*Exercise brief*:
A copy is needed of each line in the records that has the word "into".

Segment Start: Data for processing

Simulation summary

## W(110) with its terrace covered by 3.5 Cl per nm², etch step *WCl3 + *Cl → WCl4(g) (the W is an adatom, and takes Cl from the terrace), 1.13 nm² cell
transition-state theory on r²SCAN+rVV10 results
remark: not checked against measurements; a higher saddle may lie on the way; the products lie above the transition state
log10[k(25 °C)/s⁻¹] for crossing the barrier: 1.9
log10[k(250 °C)/s⁻¹] for crossing the barrier: 6.7
log10[k(600 °C)/s⁻¹] for crossing the barrier: 9.2

## adsorbate-free Si(001)-(2×1) strained biaxially by +1.5% in the surface plane, reaction Ge (adatom) + Si (top layer) → Ge (top layer) + Si (adatom) (an adatom's exchange into the top layer), 2.44 nm² cell
transition-state theory on rev-vdW-DF2//r²SCAN+rVV10 results
remark: not checked against measurements; a bare dimer is flat rather than buckled in some state; a spin crossing wasn't calculated; its electronic state is in doubt; on this stretched face a flat dimer may be lower
log10[k(400 °C)/s⁻¹], starting from an intermediate: 5.1
log10[k(600 °C)/s⁻¹], starting from an intermediate: 6.9
log10[k(800 °C)/s⁻¹], starting from an intermediate: 8.1
log10[k(1000 °C)/s⁻¹], starting from an intermediate: 8.9

## biaxially strained (+1.5%) GaN(0001) with H termination outside the reaction site, reaction NH2* + H* → NH3(g) (recombinative desorption) at two neighbouring top atoms (Ga-NH2 and Ga-H), H on three top atoms in four, 1.08 nm² cell
transition-state theory on r²SCAN+rVV10 results
remark: this method missed its lab check on barriers; the products lie above the transition state
lg(k/s⁻¹) at 700 °C: 6.0
lg(k/s⁻¹) at 900 °C: 7.2
lg(k/s⁻¹) at 1100 °C: 8.0

## otherwise clean Si(001)-2×1, with one P atom as the first atom's partner in its dimer, reaction H* + H* → H2(g) (recombinative desorption) at neighbouring atoms of two dimers in one row (Si-H and Si-H), 2.36 nm² cell
transition-state theory on r²SCAN+rVV10 results
remark: this method missed its lab check on barriers; a bare dimer is flat rather than buckled in some state
lg(k/s⁻¹) at 400 °C: -2.5
lg(k/s⁻¹) at 600 °C: 1.4
lg(k/s⁻¹) at 800 °C: 3.8
lg(k/s⁻¹) at 1000 °C: 5.4

## Cl-terminated Si(001)-(2×1) under +1.5% in-plane strain, reaction SiCl2(g) + Cl* → SiCl3* (insertion in a surface bond) at a surface Si atom, 2.44 nm² cell
transition-state theory on ωB97M-V//r²SCAN+rVV10 results
remark: not checked against measurements
log10 k (s⁻¹) for barrier crossing from the adsorbed state, 800 °C: 9.2

## amorphous SiO2 with 4.1 OH per nm², reaction O-H* + SiHCl3 → O-SiCl3* + H2 (first ligand exchange), 1.45 nm² cell
transition-state theory on HSE06-D3(BJ)//r²SCAN+rVV10 with a ωB97M-V cluster correction results
remark: r2SCAN+rVV10 missed its lab check on barriers; one patch of a glass that a learned potential made
log10 k for the surface reaction of the adsorbed reactant (k in s⁻¹, 300 °C): -0.6
log10 k for the surface reaction of the adsorbed reactant (k in s⁻¹, 400 °C): 1.2

## otherwise H-terminated Ge(001)-(2×1), reaction H2Se(g) → SeH* + H* (dissociative adsorption) at the two atoms of one dimer (bare Ge and bare Ge), 2.56 nm² cell
transition-state theory on rev-vdW-DF2//r²SCAN+rVV10 results
remark: r2SCAN+rVV10 missed its lab check on barriers
log10 k (s⁻¹) for barrier crossing from the adsorbed state, 300 °C: 11.1
log10 k (s⁻¹) for barrier crossing from the adsorbed state, 400 °C: 11.2
log10 k (s⁻¹) for barrier crossing from the adsorbed state, 500 °C: 11.2

## NH2/NH-terminated β-Si3N4(0001) (6.0 NH2 nm⁻², 6.0 NH nm⁻²), reaction N-H* + SiH2(NEt2)2 → N-SiH2(NEt2)* + HNEt2 (first ligand exchange), 1.50 nm² cell
transition-state theory on ωB97M-V//r²SCAN+rVV10 with a CCSD(T) cluster correction results
remark: r2SCAN+rVV10 missed its lab check on barriers
log10 k (s⁻¹) for barrier crossing from the adsorbed state, 100 °C: -4.9
log10 k (s⁻¹) for barrier crossing from the adsorbed state, 200 °C: -1.3
log10 k (s⁻¹) for barrier crossing from the adsorbed state, 300 °C: 0.9
log10 k (s⁻¹) for barrier crossing from the adsorbed state, 400 °C: 2.5

## Ru(0001) with its terrace covered by 8.9 F per nm², etch step *RuOF2 + *F → RuOF3(g) (the Ru is an adatom, and takes F from the terrace), 1.01 nm² cell
transition-state theory on RPBE//r²SCAN+rVV10 results
remark: not checked against measurements; the products lie above the transition state
log10[k(25 °C)/s⁻¹] for crossing the barrier: 5.5
log10[k(250 °C)/s⁻¹] for crossing the barrier: 8.8
log10[k(600 °C)/s⁻¹] for crossing the barrier: 10.6

## a-HfO2 surface, OH coverage 6.7 nm⁻², etch step HF(g) → F (on 1 Hf) + H (on 1 O) (HF splitting its H-F bond, starting over Hf and O), 1.19 nm² cell
transition-state theory on rev-vdW-DF2//r²SCAN+rVV10 results
remark: not checked against measurements; one patch of a glass that a learned potential made
log10 k (k in s⁻¹) at 25 °C, starting from the adsorbed state: 8.5
log10 k (k in s⁻¹) at 250 °C, starting from the adsorbed state: 10.1
log10 k (k in s⁻¹) at 600 °C, starting from the adsorbed state: 11.0

## NiAl(110) with 1.1 Br per nm² on its terrace, etch step *NiBr + *Br → NiBr2(g) (the Ni is an adatom, and takes Br from the terrace), 0.92 nm² cell
transition-state theory on r²SCAN+rVV10 results
remark: not checked against measurements; the products lie above the transition state
log10[k(25 °C)/s⁻¹] for crossing the barrier: 8.8
log10[k(250 °C)/s⁻¹] for crossing the barrier: 10.4
log10[k(600 °C)/s⁻¹] for crossing the barrier: 11.3

## InP(100)-(2×2), ending in P dimers with one H each, etch step *In + *PH + HF(g) + NH3(g) → *In-F + *PH-H + NH3(g) (HF splitting its H-F bond over In and PH, with NH3 as the proton's relay), 1.39 nm² cell
transition-state theory on r²SCAN+rVV10 results
remark: not checked against measurements
log10 k (k in s⁻¹) at 25 °C, starting from the adsorbed state: 1.0
log10 k (k in s⁻¹) at 250 °C, starting from the adsorbed state: 5.8
log10 k (k in s⁻¹) at 600 °C, starting from the adsorbed state: 8.4

## hydroxylated α-Al2O3 substrate, (0001) face, bridging OH site density 15.3 nm⁻², reaction O-H* + O-InMe2* → (O)2InMe* + CH4 (later ligand exchange; following O-H* + InMe3 → O-InMe2* + CH4; the grafted In is bonded to one O and one OH of the surface), 1.37 nm² cell
transition-state theory on ωB97M-V//r²SCAN+rVV10 results
remark: r2SCAN+rVV10 missed its lab check on barriers
lg(k/s⁻¹) at 100 °C: -0.4
lg(k/s⁻¹) at 200 °C: 2.4
lg(k/s⁻¹) at 300 °C: 4.2
lg(k/s⁻¹) at 400 °C: 5.5

## clean silicon (001) surface with a 2×1 reconstruction, reaction GeH4(g) → GeH3* + H* (dissociative adsorption; GeH3 goes to the C atom and H to the Si atom) at the two atoms of one dimer (bare Si and bare C), 2.36 nm² cell
transition-state theory on rev-vdW-DF2//r²SCAN+rVV10 results
remark: r2SCAN+rVV10 missed its lab check on barriers
log10 k (s⁻¹) for barrier crossing from the adsorbed state, 800 °C: 9.6
log10 k (s⁻¹) for barrier crossing from the adsorbed state, 1000 °C: 9.9

## Ag(111) with its terrace covered by 3.5 F per nm², etch step *AgF + *F → AgF2(g) (the Ag is an adatom, and takes F from the terrace), 1.15 nm² cell
transition-state theory on r²SCAN+rVV10 results
remark: not checked against measurements; a lower path may exist; the products lie above the transition state
log10[k(25 °C)/s⁻¹] for crossing the barrier: 10.8
log10[k(250 °C)/s⁻¹] for crossing the barrier: 11.5
log10[k(600 °C)/s⁻¹] for crossing the barrier: 12.0

## otherwise clean GaAs(001) with the β2(2×4) reconstruction, reaction Cl* + H* → HCl(g) (recombinative desorption) at a threefold atom at the trench's edge and the dimer atom that it bears (Ga-Cl and As-H), 2.55 nm² cell
transition-state theory on rev-vdW-DF2//r²SCAN+rVV10 results
remark: r2SCAN+rVV10 missed its lab check on barriers; the products lie above the transition state
lg(k/s⁻¹) at 400 °C: 5.3
lg(k/s⁻¹) at 550 °C: 6.7
lg(k/s⁻¹) at 700 °C: 7.7

## amorphous InGaZnO4 with 6.9 OH per nm², reaction O-H* + Si(OEt)4 → O-Si(OEt)3* + EtOH (first ligand exchange), 1.16 nm² cell
transition-state theory on ωB97M-V//r²SCAN+rVV10 results
remark: r2SCAN+rVV10 missed its lab check on barriers; a more strongly bound state lies off this path; one patch of a glass that a learned potential made
log10 k (s⁻¹) for barrier crossing from the adsorbed state, 100 °C: 3.1
log10 k (s⁻¹) for barrier crossing from the adsorbed state, 200 °C: 4.9
log10 k (s⁻¹) for barrier crossing from the adsorbed state, 300 °C: 6.2
log10 k (s⁻¹) for barrier crossing from the adsorbed state, 400 °C: 7.0

## Cu(111) with its terrace covered by 1.1 Cl per nm², etch step *Cu + *Cl → CuCl(g) (the Cu is an adatom, and takes Cl from the terrace), 0.88 nm² cell
transition-state theory on RPBE//r²SCAN+rVV10 results
remark: not checked against measurements; a higher saddle may lie on the way; the products lie above the transition state
log10[k(25 °C)/s⁻¹] for crossing the barrier: 11.0
log10[k(250 °C)/s⁻¹] for crossing the barrier: 11.6
log10[k(600 °C)/s⁻¹] for crossing the barrier: 11.9

## pristine Rh(111) surface, reaction BCl3 → BCl2* + Cl* (dissociative adsorption), 0.99 nm² cell
transition-state theory on r²SCAN+rVV10 results
remark: this method missed its lab check on barriers; r2SCAN+rVV10's magnetism here may be an artefact
log10 k (s⁻¹) for barrier crossing from the adsorbed state, 100 °C: 11.9

## AlN(0001), with NH2 on three in four of the top Al atoms and NH3 on the rest, etch step *Al + *NH2 + HF(g) + NH3(g) → *Al-F + NH3(g) + NH3(g) (HF turning NH2 into NH3, with NH3 as the proton's relay), 1.00 nm² cell
transition-state theory on HSE06-D3(BJ)//r²SCAN+rVV10 results
remark: not checked against measurements; the polar slab has an unscreened field
log₁₀ of the surface reaction rate constant k (s⁻¹) from the adsorbed state at 25 °C: -15.1
log₁₀ of the surface reaction rate constant k (s⁻¹) from the adsorbed state at 250 °C: -3.6
log₁₀ of the surface reaction rate constant k (s⁻¹) from the adsorbed state at 600 °C: 2.5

Segment End: Data for processing

*Solution for this exercise*:
## adsorbate-free Si(001)-(2×1) strained biaxially by +1.5% in the surface plane, reaction Ge (adatom) + Si (top layer) → Ge (top layer) + Si (adatom) (an adatom's exchange into the top layer), 2.44 nm² cell
## AlN(0001), with NH2 on three in four of the top Al atoms and NH3 on the rest, etch step *Al + *NH2 + HF(g) + NH3(g) → *Al-F + NH3(g) + NH3(g) (HF turning NH2 into NH3, with NH3 as the proton's relay), 1.00 nm² cell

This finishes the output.